▸ What you should do
Write out the entries below exactly. End with the line that contains "6.3149 5.4776 5.0701".

(Saved entries)
──────

Al -2.52 4.728 0.954
N -5.723 7.803 1.023
Al -2.519 7.918 0.959
N -5.754 11.156 1.016
N -3.156 4.75 2.75
Al -5.094 7.867 2.806
N -3.166 7.893 2.76

A periodic cell (Al28In3N32Ni, charge -3), relaxed in HSE06:
64
Lattice="-5.0701 6.3149 5.4776 5.0701 6.3149 -5.4776 -5.1002 6.3149 -5.4806" pbc="T T T"
Al -0.05 11.074 -8.249
N -0.728 9.503 -7.414
Al -2.614 9.495 -7.31
Al -2.508 12.639 -7.289
Al -2.614 15.783 -7.31
N -0.593 12.638 -7.249
In -0.002 9.491 -5.457
N 2.103 9.454 -5.477
In -5.079 12.638 -5.474
N -2.91 6.324 -5.383
Al -0.141 6.323 -5.433
N 1.816 6.324 -5.432
Al -5.113 9.367 -5.441
N -3.148 9.5 -5.445
N -2.969 12.639 -5.45
Al -0.032 12.639 -5.39
N -3.148 15.777 -5.446
Al -5.114 15.907 -5.44
N -5.738 7.95 -4.476
Al -2.6 7.886 -4.516
Al 2.605 7.852 -4.547
N -5.734 10.928 -4.497
Al -2.531 11.062 -4.488
Al -2.531 14.215 -4.487
N -5.734 14.347 -4.497
N -5.738 17.324 -4.475
N -0.691 7.82 -4.441
N -0.646 11.166 -4.411
Al -5.121 7.888 -2.772
N -3.195 4.723 -2.684
Al -0.018 4.755 -2.717
N 1.9 4.781 -2.706
N -3.195 7.925 -2.685
Al -0.018 7.893 -2.717
N 1.9 7.867 -2.706
Al -5.157 11.034 -2.723
N -3.244 11.03 -2.711
Al -5.158 14.242 -2.724
N -3.245 14.247 -2.71
Al 0 11.149 -2.571
N -0.895 12.638 -1.965
N -0.716 6.324 -1.946
N -5.799 9.459 -1.937
Al -2.51 3.155 -1.823
N -0.592 3.183 -1.808
Al -2.613 6.324 -1.824
Al -2.51 9.492 -1.823
N -0.592 9.465 -1.808
Al -7.77 12.639 -1.759
N -5.722 12.639 -1.831
Al -2.683 12.638 -1.787
N -3.137 6.323 0.036
In -5.072 9.471 0.021
N -2.967 9.508 0
Al -2.51 4.712 0.943
Al -2.51 7.935 0.942
Al -2.465 11.11 0.93
Al -7.671 11.076 0.962
N -5.762 11.142 1.037
N -5.716 7.796 1.068
N -3.136 4.711 2.715
N -3.134 7.938 2.714
Al -5.068 7.813 2.909
Ni -4.735 6.332 4.97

──────

▸ Solution to this task
Al -2.52 4.728 0.954
N -5.723 7.803 1.023
Al -2.519 7.918 0.959
N -5.754 11.156 1.016
N -3.156 4.75 2.75
Al -5.094 7.867 2.806
N -3.166 7.893 2.76

A periodic cell (Al28In3N32Ni, charge -3), relaxed in HSE06:
64
Lattice="-5.0701 6.3149 5.4776 5.0701 6.3149 -5.4776 -5.1002 6.3149 -5.4806" pbc="T T T"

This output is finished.